→ DIRECTIONS:
Would you return, word for word, the lines of the data below from the line with "remark | result |" through the line with "0.427 states/eV per atom |", and no others?

Saved data entries
Simulation summary

| formula | symmetry | case | functional | remark | result |
|---|---|---|---|---|---|
| Ti₆BSi₂ | P6̄2m | - | LDA | - | density of states within about 0.4 eV of the Fermi level 0.733 states/eV per atom |
| Co₄HfZrSi₄ | Cmmm | Ge substituting for Si (site 1 of 2), with 25% germanium | PBE | - | density of states within about 0.4 eV of the Fermi level 0.618 states/eV per atom |
| TiNbRu₂ | P4/mmm | - | PBEsol | - | density of states within about 0.4 eV of the Fermi level 0.818 states/eV per atom |
| Li₂RhPtGa₄ | R3̄m | (0001) biaxial strain ε = +2% (a {111} plane of the underlying cubic structure) | r2SCAN | - | density of states within about 0.4 eV of the Fermi level 0.318 states/eV per atom |
| BaSr₄Al₉ | R3̄m | - | PBE | - | density of states within about 0.4 eV of the Fermi level 0.487 states/eV per atom; energy of mixing from Sr5Al9 and Ba5Al9 in the R-3m structure -8.644 meV/atom |
| TiCrC2 | R-3m | - | PBE | doubtful: the average over energy may be far from the value at the Fermi level itself, and can even change the other way | density of states within about 0.4 eV of the Fermi level 0.564 states/eV per atom |
| TaMoS₂Se₂ | P3m1 | Bi substituting for Se (next to 3 Mo), 1/8 substitution | optB88-vdW | - | density of states within about 0.4 eV of the Fermi level 0.521 states/eV per atom |
| AgHg₃Li₁₂ | Pm3̄m | - | PBE | - | density of states within about 0.4 eV of the Fermi level 0.427 states/eV per atom |
| (112̄0)-oriented MnSb surface | P6₃/mmc | 8.0 Å thick | PBEsol | - | density of states within about 0.4 eV of the Fermi level 0.779 states/eV per atom; spin polarisation near the Fermi level -22.56 %; largest spin moment on one atom 3.399 μB |
| Ti₂CN | R3̄m | neutral H in an interstitial position, supercell of 28 atoms | LDA | - | density of states within about 0.4 eV of the Fermi level 0.310 states/eV per atom |
| NiCuZn₂ | Pmmm | Co substituting for Cu, 25% Co doping, -2.4% biaxial strain in the (010) plane ({001} in the parent tetragonal cell) | r2SCAN | doubtful: the average over energy may be far from the value at the Fermi level itself, and can even change the other way | density of states within about 0.4 eV of the Fermi level 0.383 states/eV per atom |
| GeSi₃C₃Sn | P3m1 | - | r²SCAN+D3(BJ) | - | density of states within about 0.4 eV of the Fermi level 0.133 states/eV per atom |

→ ANSWER SECTION:
| formula | symmetry | case | functional | remark | result |
|---|---|---|---|---|---|
| Ti₆BSi₂ | P6̄2m | - | LDA | - | density of states within about 0.4 eV of the Fermi level 0.733 states/eV per atom |
| Co₄HfZrSi₄ | Cmmm | Ge substituting for Si (site 1 of 2), with 25% germanium | PBE | - | density of states within about 0.4 eV of the Fermi level 0.618 states/eV per atom |
| TiNbRu₂ | P4/mmm | - | PBEsol | - | density of states within about 0.4 eV of the Fermi level 0.818 states/eV per atom |
| Li₂RhPtGa₄ | R3̄m | (0001) biaxial strain ε = +2% (a {111} plane of the underlying cubic structure) | r2SCAN | - | density of states within about 0.4 eV of the Fermi level 0.318 states/eV per atom |
| BaSr₄Al₉ | R3̄m | - | PBE | - | density of states within about 0.4 eV of the Fermi level 0.487 states/eV per atom; energy of mixing from Sr5Al9 and Ba5Al9 in the R-3m structure -8.644 meV/atom |
| TiCrC2 | R-3m | - | PBE | doubtful: the average over energy may be far from the value at the Fermi level itself, and can even change the other way | density of states within about 0.4 eV of the Fermi level 0.564 states/eV per atom |
| TaMoS₂Se₂ | P3m1 | Bi substituting for Se (next to 3 Mo), 1/8 substitution | optB88-vdW | - | density of states within about 0.4 eV of the Fermi level 0.521 states/eV per atom |
| AgHg₃Li₁₂ | Pm3̄m | - | PBE | - | density of states within about 0.4 eV of the Fermi level 0.427 states/eV per atom |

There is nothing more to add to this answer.